- _What the exercise asks_: Please retype the entries below exactly as they are written.

Saved entries:
::::::::::

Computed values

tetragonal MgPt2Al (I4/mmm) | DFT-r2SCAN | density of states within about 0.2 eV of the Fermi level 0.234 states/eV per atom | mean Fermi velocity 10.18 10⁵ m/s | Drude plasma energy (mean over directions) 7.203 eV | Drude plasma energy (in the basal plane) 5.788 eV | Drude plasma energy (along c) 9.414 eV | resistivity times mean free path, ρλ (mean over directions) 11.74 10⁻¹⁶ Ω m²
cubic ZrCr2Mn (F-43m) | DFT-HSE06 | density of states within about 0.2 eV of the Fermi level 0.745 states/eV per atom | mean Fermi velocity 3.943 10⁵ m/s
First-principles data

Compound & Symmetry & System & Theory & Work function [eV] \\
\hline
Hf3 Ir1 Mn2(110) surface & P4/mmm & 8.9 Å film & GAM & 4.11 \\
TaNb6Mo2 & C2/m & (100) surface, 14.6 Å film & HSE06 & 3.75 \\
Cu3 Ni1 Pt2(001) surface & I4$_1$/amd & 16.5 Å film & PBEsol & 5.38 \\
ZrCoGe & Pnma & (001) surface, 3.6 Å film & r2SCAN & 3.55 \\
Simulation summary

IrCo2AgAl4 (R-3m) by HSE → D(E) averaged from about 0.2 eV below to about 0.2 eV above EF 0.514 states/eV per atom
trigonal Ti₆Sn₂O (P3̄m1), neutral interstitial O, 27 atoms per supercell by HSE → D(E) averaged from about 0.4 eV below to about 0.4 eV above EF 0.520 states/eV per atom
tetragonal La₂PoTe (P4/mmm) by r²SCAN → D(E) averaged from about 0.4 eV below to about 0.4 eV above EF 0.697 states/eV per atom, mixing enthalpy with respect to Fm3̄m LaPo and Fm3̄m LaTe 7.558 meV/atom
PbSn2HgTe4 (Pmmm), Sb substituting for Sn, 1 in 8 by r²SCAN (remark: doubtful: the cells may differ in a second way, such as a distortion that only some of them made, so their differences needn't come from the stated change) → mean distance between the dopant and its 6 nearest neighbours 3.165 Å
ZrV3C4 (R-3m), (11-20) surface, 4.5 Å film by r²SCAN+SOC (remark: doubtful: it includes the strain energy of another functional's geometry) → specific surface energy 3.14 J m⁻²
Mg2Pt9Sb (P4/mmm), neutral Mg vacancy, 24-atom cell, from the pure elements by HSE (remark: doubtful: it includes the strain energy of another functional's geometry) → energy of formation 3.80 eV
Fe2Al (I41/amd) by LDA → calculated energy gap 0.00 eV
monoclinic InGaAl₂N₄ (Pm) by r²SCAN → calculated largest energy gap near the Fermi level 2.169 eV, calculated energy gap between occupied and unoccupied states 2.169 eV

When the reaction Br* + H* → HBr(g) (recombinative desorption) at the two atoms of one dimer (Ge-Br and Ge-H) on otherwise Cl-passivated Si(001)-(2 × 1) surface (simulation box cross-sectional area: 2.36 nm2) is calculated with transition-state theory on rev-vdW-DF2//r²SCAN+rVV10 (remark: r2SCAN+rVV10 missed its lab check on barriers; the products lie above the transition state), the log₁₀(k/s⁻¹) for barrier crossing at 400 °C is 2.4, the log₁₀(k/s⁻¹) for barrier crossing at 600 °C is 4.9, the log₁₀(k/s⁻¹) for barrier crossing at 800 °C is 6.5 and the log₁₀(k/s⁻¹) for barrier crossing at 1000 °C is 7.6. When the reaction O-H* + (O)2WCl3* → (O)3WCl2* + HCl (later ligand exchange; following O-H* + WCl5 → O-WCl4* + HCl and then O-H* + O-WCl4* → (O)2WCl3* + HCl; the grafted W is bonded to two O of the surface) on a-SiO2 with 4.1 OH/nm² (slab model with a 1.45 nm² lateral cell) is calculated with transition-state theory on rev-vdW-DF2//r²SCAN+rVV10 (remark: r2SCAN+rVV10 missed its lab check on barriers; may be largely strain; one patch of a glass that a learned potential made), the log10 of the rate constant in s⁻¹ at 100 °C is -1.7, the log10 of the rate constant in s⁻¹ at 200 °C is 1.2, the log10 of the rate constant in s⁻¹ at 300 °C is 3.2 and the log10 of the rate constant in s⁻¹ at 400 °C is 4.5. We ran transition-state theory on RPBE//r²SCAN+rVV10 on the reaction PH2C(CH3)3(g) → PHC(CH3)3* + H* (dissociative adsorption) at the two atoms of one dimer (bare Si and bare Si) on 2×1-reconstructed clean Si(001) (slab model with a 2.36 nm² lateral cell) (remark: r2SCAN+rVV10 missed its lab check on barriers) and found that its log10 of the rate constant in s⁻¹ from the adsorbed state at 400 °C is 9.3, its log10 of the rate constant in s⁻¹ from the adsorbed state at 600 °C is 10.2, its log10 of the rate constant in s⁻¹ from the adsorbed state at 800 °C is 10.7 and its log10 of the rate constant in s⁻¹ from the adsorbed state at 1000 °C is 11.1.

::::::::::

- _Output_:
Computed values

tetragonal MgPt2Al (I4/mmm) | DFT-r2SCAN | density of states within about 0.2 eV of the Fermi level 0.234 states/eV per atom | mean Fermi velocity 10.18 10⁵ m/s | Drude plasma energy (mean over directions) 7.203 eV | Drude plasma energy (in the basal plane) 5.788 eV | Drude plasma energy (along c) 9.414 eV | resistivity times mean free path, ρλ (mean over directions) 11.74 10⁻¹⁶ Ω m²
cubic ZrCr2Mn (F-43m) | DFT-HSE06 | density of states within about 0.2 eV of the Fermi level 0.745 states/eV per atom | mean Fermi velocity 3.943 10⁵ m/s
First-principles data

Compound & Symmetry & System & Theory & Work function [eV] \\
\hline
Hf3 Ir1 Mn2(110) surface & P4/mmm & 8.9 Å film & GAM & 4.11 \\
TaNb6Mo2 & C2/m & (100) surface, 14.6 Å film & HSE06 & 3.75 \\
Cu3 Ni1 Pt2(001) surface & I4$_1$/amd & 16.5 Å film & PBEsol & 5.38 \\
ZrCoGe & Pnma & (001) surface, 3.6 Å film & r2SCAN & 3.55 \\
Simulation summary

IrCo2AgAl4 (R-3m) by HSE → D(E) averaged from about 0.2 eV below to about 0.2 eV above EF 0.514 states/eV per atom
trigonal Ti₆Sn₂O (P3̄m1), neutral interstitial O, 27 atoms per supercell by HSE → D(E) averaged from about 0.4 eV below to about 0.4 eV above EF 0.520 states/eV per atom
tetragonal La₂PoTe (P4/mmm) by r²SCAN → D(E) averaged from about 0.4 eV below to about 0.4 eV above EF 0.697 states/eV per atom, mixing enthalpy with respect to Fm3̄m LaPo and Fm3̄m LaTe 7.558 meV/atom
PbSn2HgTe4 (Pmmm), Sb substituting for Sn, 1 in 8 by r²SCAN (remark: doubtful: the cells may differ in a second way, such as a distortion that only some of them made, so their differences needn't come from the stated change) → mean distance between the dopant and its 6 nearest neighbours 3.165 Å
ZrV3C4 (R-3m), (11-20) surface, 4.5 Å film by r²SCAN+SOC (remark: doubtful: it includes the strain energy of another functional's geometry) → specific surface energy 3.14 J m⁻²
Mg2Pt9Sb (P4/mmm), neutral Mg vacancy, 24-atom cell, from the pure elements by HSE (remark: doubtful: it includes the strain energy of another functional's geometry) → energy of formation 3.80 eV
Fe2Al (I41/amd) by LDA → calculated energy gap 0.00 eV
monoclinic InGaAl₂N₄ (Pm) by r²SCAN → calculated largest energy gap near the Fermi level 2.169 eV, calculated energy gap between occupied and unoccupied states 2.169 eV

When the reaction Br* + H* → HBr(g) (recombinative desorption) at the two atoms of one dimer (Ge-Br and Ge-H) on otherwise Cl-passivated Si(001)-(2 × 1) surface (simulation box cross-sectional area: 2.36 nm2) is calculated with transition-state theory on rev-vdW-DF2//r²SCAN+rVV10 (remark: r2SCAN+rVV10 missed its lab check on barriers; the products lie above the transition state), the log₁₀(k/s⁻¹) for barrier crossing at 400 °C is 2.4, the log₁₀(k/s⁻¹) for barrier crossing at 600 °C is 4.9, the log₁₀(k/s⁻¹) for barrier crossing at 800 °C is 6.5 and the log₁₀(k/s⁻¹) for barrier crossing at 1000 °C is 7.6. When the reaction O-H* + (O)2WCl3* → (O)3WCl2* + HCl (later ligand exchange; following O-H* + WCl5 → O-WCl4* + HCl and then O-H* + O-WCl4* → (O)2WCl3* + HCl; the grafted W is bonded to two O of the surface) on a-SiO2 with 4.1 OH/nm² (slab model with a 1.45 nm² lateral cell) is calculated with transition-state theory on rev-vdW-DF2//r²SCAN+rVV10 (remark: r2SCAN+rVV10 missed its lab check on barriers; may be largely strain; one patch of a glass that a learned potential made), the log10 of the rate constant in s⁻¹ at 100 °C is -1.7, the log10 of the rate constant in s⁻¹ at 200 °C is 1.2, the log10 of the rate constant in s⁻¹ at 300 °C is 3.2 and the log10 of the rate constant in s⁻¹ at 400 °C is 4.5. We ran transition-state theory on RPBE//r²SCAN+rVV10 on the reaction PH2C(CH3)3(g) → PHC(CH3)3* + H* (dissociative adsorption) at the two atoms of one dimer (bare Si and bare Si) on 2×1-reconstructed clean Si(001) (slab model with a 2.36 nm² lateral cell) (remark: r2SCAN+rVV10 missed its lab check on barriers) and found that its log10 of the rate constant in s⁻¹ from the adsorbed state at 400 °C is 9.3, its log10 of the rate constant in s⁻¹ from the adsorbed state at 600 °C is 10.2, its log10 of the rate constant in s⁻¹ from the adsorbed state at 800 °C is 10.7 and its log10 of the rate constant in s⁻¹ from the adsorbed state at 1000 °C is 11.1.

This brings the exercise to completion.